#### What to work on
Output the line that contains "CaPdGa (#62) |" and every line after it to the end of the entries, with nothing added or left out.

══════════════════════════════

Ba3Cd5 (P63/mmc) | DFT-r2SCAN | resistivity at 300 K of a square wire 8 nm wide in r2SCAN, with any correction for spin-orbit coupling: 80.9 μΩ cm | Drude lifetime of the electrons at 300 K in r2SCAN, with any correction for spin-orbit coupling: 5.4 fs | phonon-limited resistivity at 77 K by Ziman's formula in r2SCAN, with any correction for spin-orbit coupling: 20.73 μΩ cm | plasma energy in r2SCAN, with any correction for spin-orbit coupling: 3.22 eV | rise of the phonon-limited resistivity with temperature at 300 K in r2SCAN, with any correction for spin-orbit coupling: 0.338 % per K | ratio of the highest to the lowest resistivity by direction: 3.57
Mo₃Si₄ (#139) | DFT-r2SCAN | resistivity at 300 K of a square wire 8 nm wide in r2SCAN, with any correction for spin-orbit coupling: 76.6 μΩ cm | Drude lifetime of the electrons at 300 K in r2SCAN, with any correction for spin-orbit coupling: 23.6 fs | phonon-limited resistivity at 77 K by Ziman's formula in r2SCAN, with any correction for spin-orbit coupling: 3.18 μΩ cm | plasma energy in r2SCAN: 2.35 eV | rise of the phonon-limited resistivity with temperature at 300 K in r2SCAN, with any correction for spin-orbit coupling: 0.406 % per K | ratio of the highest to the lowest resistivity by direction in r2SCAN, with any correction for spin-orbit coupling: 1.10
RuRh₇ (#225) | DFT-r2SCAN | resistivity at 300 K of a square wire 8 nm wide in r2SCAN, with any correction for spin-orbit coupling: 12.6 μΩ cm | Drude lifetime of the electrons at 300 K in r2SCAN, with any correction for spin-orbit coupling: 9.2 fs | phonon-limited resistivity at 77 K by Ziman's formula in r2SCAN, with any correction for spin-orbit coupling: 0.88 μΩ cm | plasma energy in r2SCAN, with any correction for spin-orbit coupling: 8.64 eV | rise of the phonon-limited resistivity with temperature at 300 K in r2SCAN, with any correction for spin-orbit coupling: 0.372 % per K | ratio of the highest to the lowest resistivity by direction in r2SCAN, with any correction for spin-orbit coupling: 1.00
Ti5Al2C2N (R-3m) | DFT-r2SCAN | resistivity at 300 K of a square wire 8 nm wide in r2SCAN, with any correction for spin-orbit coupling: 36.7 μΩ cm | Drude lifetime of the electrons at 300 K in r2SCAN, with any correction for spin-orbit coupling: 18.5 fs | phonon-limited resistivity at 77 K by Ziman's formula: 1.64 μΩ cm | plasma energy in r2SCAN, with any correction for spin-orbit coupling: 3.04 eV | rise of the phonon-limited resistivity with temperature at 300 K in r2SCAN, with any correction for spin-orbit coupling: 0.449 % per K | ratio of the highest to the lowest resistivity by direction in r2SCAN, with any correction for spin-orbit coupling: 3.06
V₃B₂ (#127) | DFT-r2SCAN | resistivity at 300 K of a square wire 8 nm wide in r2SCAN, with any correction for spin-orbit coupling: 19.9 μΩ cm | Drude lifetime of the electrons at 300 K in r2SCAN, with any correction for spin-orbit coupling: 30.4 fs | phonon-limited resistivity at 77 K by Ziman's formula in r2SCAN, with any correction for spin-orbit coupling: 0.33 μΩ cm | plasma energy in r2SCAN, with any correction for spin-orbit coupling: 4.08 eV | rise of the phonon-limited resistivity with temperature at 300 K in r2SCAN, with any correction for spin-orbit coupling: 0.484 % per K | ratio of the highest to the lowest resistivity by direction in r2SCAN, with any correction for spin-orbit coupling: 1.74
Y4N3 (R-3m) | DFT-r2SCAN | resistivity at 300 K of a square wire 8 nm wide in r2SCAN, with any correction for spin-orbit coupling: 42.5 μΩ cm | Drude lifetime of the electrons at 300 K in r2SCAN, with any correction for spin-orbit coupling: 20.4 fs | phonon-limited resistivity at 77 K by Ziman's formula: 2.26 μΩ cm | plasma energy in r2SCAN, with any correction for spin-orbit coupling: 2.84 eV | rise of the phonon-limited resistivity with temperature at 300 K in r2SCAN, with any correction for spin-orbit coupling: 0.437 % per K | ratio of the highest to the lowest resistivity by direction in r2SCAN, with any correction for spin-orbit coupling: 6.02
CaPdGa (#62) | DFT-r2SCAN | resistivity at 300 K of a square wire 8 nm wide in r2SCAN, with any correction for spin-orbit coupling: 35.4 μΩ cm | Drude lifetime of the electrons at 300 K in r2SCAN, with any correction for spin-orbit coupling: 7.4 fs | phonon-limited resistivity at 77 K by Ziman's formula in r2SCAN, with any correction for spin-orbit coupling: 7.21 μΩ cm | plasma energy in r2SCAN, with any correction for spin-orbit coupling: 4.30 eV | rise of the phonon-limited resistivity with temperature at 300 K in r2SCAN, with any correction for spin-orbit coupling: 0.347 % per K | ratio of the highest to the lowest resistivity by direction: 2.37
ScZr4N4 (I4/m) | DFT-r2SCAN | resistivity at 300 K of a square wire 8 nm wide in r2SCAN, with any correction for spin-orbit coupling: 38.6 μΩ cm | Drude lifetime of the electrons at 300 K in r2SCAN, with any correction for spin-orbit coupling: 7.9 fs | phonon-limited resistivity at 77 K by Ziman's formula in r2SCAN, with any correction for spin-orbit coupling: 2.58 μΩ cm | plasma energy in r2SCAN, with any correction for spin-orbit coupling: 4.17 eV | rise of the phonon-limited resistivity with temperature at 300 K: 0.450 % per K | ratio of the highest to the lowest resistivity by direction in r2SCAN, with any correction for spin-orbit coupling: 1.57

══════════════════════════════

#### Result for this exercise
CaPdGa (#62) | DFT-r2SCAN | resistivity at 300 K of a square wire 8 nm wide in r2SCAN, with any correction for spin-orbit coupling: 35.4 μΩ cm | Drude lifetime of the electrons at 300 K in r2SCAN, with any correction for spin-orbit coupling: 7.4 fs | phonon-limited resistivity at 77 K by Ziman's formula in r2SCAN, with any correction for spin-orbit coupling: 7.21 μΩ cm | plasma energy in r2SCAN, with any correction for spin-orbit coupling: 4.30 eV | rise of the phonon-limited resistivity with temperature at 300 K in r2SCAN, with any correction for spin-orbit coupling: 0.347 % per K | ratio of the highest to the lowest resistivity by direction: 2.37
ScZr4N4 (I4/m) | DFT-r2SCAN | resistivity at 300 K of a square wire 8 nm wide in r2SCAN, with any correction for spin-orbit coupling: 38.6 μΩ cm | Drude lifetime of the electrons at 300 K in r2SCAN, with any correction for spin-orbit coupling: 7.9 fs | phonon-limited resistivity at 77 K by Ziman's formula in r2SCAN, with any correction for spin-orbit coupling: 2.58 μΩ cm | plasma energy in r2SCAN, with any correction for spin-orbit coupling: 4.17 eV | rise of the phonon-limited resistivity with temperature at 300 K: 0.450 % per K | ratio of the highest to the lowest resistivity by direction in r2SCAN, with any correction for spin-orbit coupling: 1.57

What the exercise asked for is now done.